**Task description**
From the entries below, return exactly the lines beginning at the one that contains "[states/eV per atom]" and ending at the one that contains "copper gallium telluride", both of them included, and only those lines.

**Given records**
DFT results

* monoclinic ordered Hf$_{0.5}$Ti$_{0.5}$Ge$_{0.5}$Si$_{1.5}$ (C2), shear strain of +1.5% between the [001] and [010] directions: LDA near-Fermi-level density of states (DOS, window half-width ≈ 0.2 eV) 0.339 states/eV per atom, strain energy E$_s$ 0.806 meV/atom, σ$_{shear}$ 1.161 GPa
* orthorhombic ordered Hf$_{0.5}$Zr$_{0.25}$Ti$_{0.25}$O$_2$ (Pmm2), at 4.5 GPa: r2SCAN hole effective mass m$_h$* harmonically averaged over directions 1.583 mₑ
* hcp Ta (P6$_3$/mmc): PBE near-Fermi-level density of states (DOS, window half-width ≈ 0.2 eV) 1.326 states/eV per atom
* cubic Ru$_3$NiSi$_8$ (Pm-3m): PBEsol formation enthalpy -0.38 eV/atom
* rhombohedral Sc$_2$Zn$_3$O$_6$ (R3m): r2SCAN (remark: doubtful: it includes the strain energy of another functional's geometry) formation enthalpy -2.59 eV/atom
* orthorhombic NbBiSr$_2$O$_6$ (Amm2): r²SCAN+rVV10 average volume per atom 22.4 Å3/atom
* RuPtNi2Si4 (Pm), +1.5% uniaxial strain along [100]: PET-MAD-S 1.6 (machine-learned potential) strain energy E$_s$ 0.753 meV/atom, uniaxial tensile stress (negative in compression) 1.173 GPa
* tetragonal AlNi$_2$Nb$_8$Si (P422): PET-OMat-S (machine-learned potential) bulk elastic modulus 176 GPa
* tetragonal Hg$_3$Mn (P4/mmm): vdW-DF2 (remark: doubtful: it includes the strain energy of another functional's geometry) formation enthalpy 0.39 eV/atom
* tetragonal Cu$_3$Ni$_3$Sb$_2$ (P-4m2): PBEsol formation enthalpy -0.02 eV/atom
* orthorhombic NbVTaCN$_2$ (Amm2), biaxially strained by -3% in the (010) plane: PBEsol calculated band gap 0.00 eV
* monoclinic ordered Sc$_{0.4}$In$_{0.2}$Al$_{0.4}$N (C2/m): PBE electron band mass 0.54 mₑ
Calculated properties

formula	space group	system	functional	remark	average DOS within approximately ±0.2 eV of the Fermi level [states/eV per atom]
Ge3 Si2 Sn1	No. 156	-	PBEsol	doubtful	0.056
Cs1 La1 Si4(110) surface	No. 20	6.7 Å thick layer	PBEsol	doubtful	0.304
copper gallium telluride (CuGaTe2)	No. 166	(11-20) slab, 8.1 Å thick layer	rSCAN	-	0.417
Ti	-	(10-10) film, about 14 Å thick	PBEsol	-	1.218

**Written reply**
formula	space group	system	functional	remark	average DOS within approximately ±0.2 eV of the Fermi level [states/eV per atom]
Ge3 Si2 Sn1	No. 156	-	PBEsol	doubtful	0.056
Cs1 La1 Si4(110) surface	No. 20	6.7 Å thick layer	PBEsol	doubtful	0.304
copper gallium telluride (CuGaTe2)	No. 166	(11-20) slab, 8.1 Å thick layer	rSCAN	-	0.417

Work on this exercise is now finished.